Problem details: Scan the entries below, and for each line that includes the word "predicted", make a copy.

The input:
Crystal, Symmetry, System, Functional, Remark, Result
BaSF, C2/m, (10-1) surface, ML-r²SCAN+rVV10, -, predicted E_gap at the surface 2.72 eV
amorphous Hf64Ti22Lu14 oxide, -, -, ML-r²SCAN with HSE06's shift, a learned potential made the glass; this method failed a lab check, refractive index at 633 nm 2.137
Na4AlRhO4F2, Cc, -, ML-DFT-r2SCAN, -, B 73 GPa
Gd3RhZn2, "P4/mmm, #123", -, ML-DFT-r2SCAN, -, interconnect figure of merit ρλ 17.1 ×10⁻¹⁶ Ω m²
Tl11VFe2PbCl22, "P312, #149", -, ML-r²SCAN+U+rVV10, -, ab-plane effective electron mass 25.1 mₑ
K2MoSe4, "I-42m, #121", -, ML-DFT-r2SCAN, -, volume 31.1 Å3/atom
SrMnWO6, P-1, -, ML-r²SCAN+U, -, vl 5.43 km/s
Co6Ge2Al, "P6/mmm, #191", -, ML-DFT-r2SCAN, -, optical absorption per unit volume of a small spherical particle in water between 400 and 700 nm 17.2 μm²/μm³
Zn4InCd, "F-43m, #216", -, ML-DFT-r2SCAN, -, absorptive part of the interband relative permittivity at 1 eV 73
Ca2MgZnAs2O8F2, C2/c, -, ML-DFT-r2SCAN, -, "predicted smallest direct band-gap energy Eg,dir 4.65 eV"
MoCoB4, "P6/mmm, #191", -, ML-DFT-r2SCAN, -, root-mean-square Fermi velocity 4.08 ×10⁵ m/s
La2Pt2Al, P-3m1, -, ML-DFT-r2SCAN, -, dip reflectance 37.2 %
Mg5Rb2Al, "P63/mmc, #194", -, ML-DFT-r2SCAN, -, reflectivity for light of wavelength 450 nm 67.3 %
MgCdZn2Se4, I-42m, Cr on Mg's site, ML-DFT-HSE06, further charges may be stable, acceptor level (0/1-) below Ec 0.15 eV
Ga2GeSb, "I-42d, #122", -, ML-r²SCAN+rVV10, -, elastic constant C44 23.0 GPa
Na3Li3NpTlO6, "P-1, #2", -, ML-r²SCAN shifted to the HSE06 gap, -, predicted absorption onset relative to the band gap 0.178 eV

Final answer:
BaSF, C2/m, (10-1) surface, ML-r²SCAN+rVV10, -, predicted E_gap at the surface 2.72 eV
Ca2MgZnAs2O8F2, C2/c, -, ML-DFT-r2SCAN, -, "predicted smallest direct band-gap energy Eg,dir 4.65 eV"
Na3Li3NpTlO6, "P-1, #2", -, ML-r²SCAN shifted to the HSE06 gap, -, predicted absorption onset relative to the band gap 0.178 eV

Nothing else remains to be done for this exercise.